EXERCISE DIRECTIONS:
The task here is to set down every line of the listing exactly.

RECORDED INFORMATION:
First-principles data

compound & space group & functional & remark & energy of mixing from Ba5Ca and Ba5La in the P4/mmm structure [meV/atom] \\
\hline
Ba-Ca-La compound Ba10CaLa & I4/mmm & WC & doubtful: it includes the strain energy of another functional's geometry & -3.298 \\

EXERCISE RESPONSE:
First-principles data

compound & space group & functional & remark & energy of mixing from Ba5Ca and Ba5La in the P4/mmm structure [meV/atom] \\
\hline
Ba-Ca-La compound Ba10CaLa & I4/mmm & WC & doubtful: it includes the strain energy of another functional's geometry & -3.298 \\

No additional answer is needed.